▶ [Exercise instructions]
Your job is to copy all the entries precisely as they stand.

*** Opening of Given information ***

# A fitted model's guesses for possibly hypothetical materials

iron in aluminum at 500 K by ML-DFT-r2SCAN => ΔG_seg at grain boundaries -0.4 eV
Values estimated by a neural network:

At the ML-HSE level, a-Si0.61Mg0.39O0.94N0.44 (remark: a learned potential made the glass) shows an estimated gap with tail states of 4.28 eV.

According to ML-HSE, amorphous As73Ta27 oxide (remark: a learned potential made the glass) has an estimated gap with tail states of 4.48 eV.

Learned estimates of DFT results for possibly hypothetical materials (not simulated directly):

Crystal  Space group  Functional  Remark  Result
amorphous 85.1TiO2–14.9Nb2O5 (mol%)  -  ML-r²SCAN  a learned potential made the glass  dielectric constant κ (static) 30.4
FeS2 (100) grown on InGaO3 (0001)  -  ML-r2SCAN+rVV10  this method failed a lab check  interface separation energy 1.13 J m⁻²
Sc4N5  I4/m  ML-PBEsol  -  bulk modulus B_0 181 GPa
amorphous Se59B41 oxynitride with 58% N  -  ML-r2SCAN+rVV10  a learned potential made the glass  modulus of elasticity 45.3 GPa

*** Close of Given information ***

▶ [Your solution]
# A fitted model's guesses for possibly hypothetical materials

iron in aluminum at 500 K by ML-DFT-r2SCAN => ΔG_seg at grain boundaries -0.4 eV
Values estimated by a neural network:

At the ML-HSE level, a-Si0.61Mg0.39O0.94N0.44 (remark: a learned potential made the glass) shows an estimated gap with tail states of 4.28 eV.

According to ML-HSE, amorphous As73Ta27 oxide (remark: a learned potential made the glass) has an estimated gap with tail states of 4.48 eV.

Learned estimates of DFT results for possibly hypothetical materials (not simulated directly):

Crystal  Space group  Functional  Remark  Result
amorphous 85.1TiO2–14.9Nb2O5 (mol%)  -  ML-r²SCAN  a learned potential made the glass  dielectric constant κ (static) 30.4
FeS2 (100) grown on InGaO3 (0001)  -  ML-r2SCAN+rVV10  this method failed a lab check  interface separation energy 1.13 J m⁻²
Sc4N5  I4/m  ML-PBEsol  -  bulk modulus B_0 181 GPa
amorphous Se59B41 oxynitride with 58% N  -  ML-r2SCAN+rVV10  a learned potential made the glass  modulus of elasticity 45.3 GPa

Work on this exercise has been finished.